# TASK REQUIREMENTS
Each record listed below is to be output exactly as written.

★ ★ ★ ★

Calculated properties

Formula & Case & Functional & Remark & Net Ru growth per cycle (400 °C) [atoms/nm²] \\
\hline
Ru growth on Ru(0001) by thermal ALD with dicarbonyl(cyclopentadienyl)(methyl)ruthenium(II) followed by N$_2$O & doses: 10 Pa for 2 s then 100 Pa for 10 s, with 5 s purges & a mean-field microkinetic model on r2SCAN+rVV10//rev-vdW-DF2 (worse than guessing on published processes) & this model missed its lab check; the model has no sink for the precursor's carbon, so any that stays limits growth; self-limited growth & 3.2 \\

First-principles data

Within r²SCAN, Ba1 Rh1 Si1 Sr1 (space group No. 160) is found to have a density of 4.388 g cm⁻³, a ⟨d_NN⟩ of 2.846 Å, a lattice parameter a of 4.226 Å, a c-axis length of 26.12 Å and a ⟨d_NN⟩ (Si site, 3-fold coordination) of 2.441 Å. Within SevenNet-0 (machine-learned potential), Co1 Fe3 Pt2 (space group No. 12) is found to have a B_0 of 110 GPa. Cd3 S2 Te2 Zn1 (space group No. 6) was studied in MACE-MPA-0 (machine-learned potential), where its B_0 equals 43 GPa. As2 Ni1 Ru1 Ti2 (space group No. 122) was studied in BLYP, where its CBM effective mass equals 1.13 m_e.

★ ★ ★ ★

# REPLY
Calculated properties

Formula & Case & Functional & Remark & Net Ru growth per cycle (400 °C) [atoms/nm²] \\
\hline
Ru growth on Ru(0001) by thermal ALD with dicarbonyl(cyclopentadienyl)(methyl)ruthenium(II) followed by N$_2$O & doses: 10 Pa for 2 s then 100 Pa for 10 s, with 5 s purges & a mean-field microkinetic model on r2SCAN+rVV10//rev-vdW-DF2 (worse than guessing on published processes) & this model missed its lab check; the model has no sink for the precursor's carbon, so any that stays limits growth; self-limited growth & 3.2 \\

First-principles data

Within r²SCAN, Ba1 Rh1 Si1 Sr1 (space group No. 160) is found to have a density of 4.388 g cm⁻³, a ⟨d_NN⟩ of 2.846 Å, a lattice parameter a of 4.226 Å, a c-axis length of 26.12 Å and a ⟨d_NN⟩ (Si site, 3-fold coordination) of 2.441 Å. Within SevenNet-0 (machine-learned potential), Co1 Fe3 Pt2 (space group No. 12) is found to have a B_0 of 110 GPa. Cd3 S2 Te2 Zn1 (space group No. 6) was studied in MACE-MPA-0 (machine-learned potential), where its B_0 equals 43 GPa. As2 Ni1 Ru1 Ti2 (space group No. 122) was studied in BLYP, where its CBM effective mass equals 1.13 m_e.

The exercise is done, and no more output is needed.